> **Requirement**: Go through the data and copy every line in which "defect" appears.

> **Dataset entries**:

Properties predicted by machine learning for real and hypothetical materials (not first-principles results)

ordered CsBa0.5Ca0.5CoN2 in #12
functional: ML-r2SCAN
bulk modulus: 42.4 GPa

a-Se0.92Si0.08
functional: ML-r2SCAN+rVV10
remark: a learned potential made the glass
Young's modulus: 11.4 GPa

Pb(001) on BeAl2O4(100) (olivine structure)
functional: ML-r2SCAN+rVV10 with HSE06 band edges
electron barrier: 4.98 eV

Si3Te2Se in P-3m1, (0001) surface
functional: ML-r2SCAN+rVV10
surface energy: 0.25 J/m²

CuAu7Ga2 in #139
functional: ML-r2SCAN
bulk modulus: 127 GPa

Pm5HgB8 in #187
functional: ML-PBEsol
resistivity at 300 K: 75 μΩ cm

Zr3Mn4Si4 in #71
functional: ML-r2SCAN
predicted band gap: 0.00 eV

(0001)-oriented SrRh2Sb surface in #166
functional: ML-r2SCAN
surface energy: 0.86 J/m²

Ag6Mo10O33 in #2, Cl_O defect
functional: ML-r2SCAN with HSE06 band edges
remark: further charges may be stable
transition level above valence band (0/-1): 2.76 eV

BaZnO2(0001)/cubic ZnS(110) heterojunction
functional: ML-r2SCAN+rVV10 with HSE06 band edges
valence offset (film less substrate): -0.35 eV

Ni8Ag7 in #160
functional: ML-r2SCAN+rVV10
formation energy: 0.17 eV per atom

monolayer HfS2 on CuZn(110)
functional: ML-r2SCAN+rVV10 with HSE06 band edges
remark: this method failed a lab check
electron barrier: 0.28 eV

KPb3Br7 in #12
functional: ML-r2SCAN+rVV10
mean electron effective mass: 0.63 electron masses

titania in #14, oxygen diffusion via vacancies, ion charge: -2, path: the easiest
functional: ML-r2SCAN+U on a learned potential's paths
migration barrier: 0.88 eV

TaPtCuZn in #194
functional: ML-r2SCAN
bulk modulus: 204 GPa

Sr2LaAlO5 in #46, V_Al[0] defect, Al-rich conditions
functional: ML-r2SCAN
formation energy: 10.46 eV

(10-10)-oriented Nb3Pd4 surface in #148
functional: ML-r2SCAN+rVV10
work function: 4.46 eV

RaOs(PO4)2 in #15
functional: ML-r2SCAN
bulk modulus: 66 GPa

ordered PaAl0.5Ga0.5Pb2O6 in #8
functional: ML-r2SCAN and PBEsol
electronic permittivity: 6.17

CuAl2-type Ta2B(101) covered by Nb(110)
functional: ML-r2SCAN+rVV10
remark: this method failed a lab check
work of separation: 4.64 J/m²

fluorite-type ThO2(111) covered by CuAu(101)
functional: ML-r2SCAN+rVV10 with HSE06 band edges
electron barrier: 2.87 eV

a-SiO2/(Na,Tc)Ox/a-HfO2 (Na:Tc = 75:25 in the interlayer)
functional: ML-r2SCAN
remark: a learned potential made the glass; this method failed a lab check; the HfO2 is largely crystalline
threshold shift: -1.316 V

(10-11)-oriented RaIrF6 surface in #148
functional: ML-r2SCAN
surface energy: 0.39 J/m²

La3Sc3CO3 in #163
functional: ML-r2SCAN
predicted band gap: 0.00 eV

amorphous W0.67Mo0.33 alloy
functional: ML-r2SCAN
remark: a learned potential made the glass
density: 15.82 g/cm³

ordered Na0.5Li0.5CaFeF6 in #2
functional: ML-r2SCAN+U
remark: without LO-TO splitting
highest zone-center phonon frequency: 577 cm⁻¹

zirconium in #194, dilute limit of Ru doping
functional: ML-r2SCAN
heat of solution from its element: 0.43 eV

Rb6Ta4S25 in #15
functional: ML-r2SCAN+rVV10
bulk modulus: 18.3 GPa

interface of SrSnO3 with SrTiO3 on a (001) LaAl0.75Sc0.25O3 substrate
functional: an ML model of a dielectric-dependent hybrid + spin-orbit coupling
remark: this method failed a lab check
hole barrier from the first layer into the second: -0.96 eV

C12H18N2Zn in #2, V_N[0] defect, N-rich conditions
functional: ML-r2SCAN
formation energy: 1.72 eV

Zr2TaCoP2 in #1
functional: ML-SCAN
formation energy: -1.12 eV per atom

Sc5Hf in #12
functional: ML-r2SCAN
shear modulus: 36.5 GPa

> **Your solution**:
Ag6Mo10O33 in #2, Cl_O defect
Sr2LaAlO5 in #46, V_Al[0] defect, Al-rich conditions
C12H18N2Zn in #2, V_N[0] defect, N-rich conditions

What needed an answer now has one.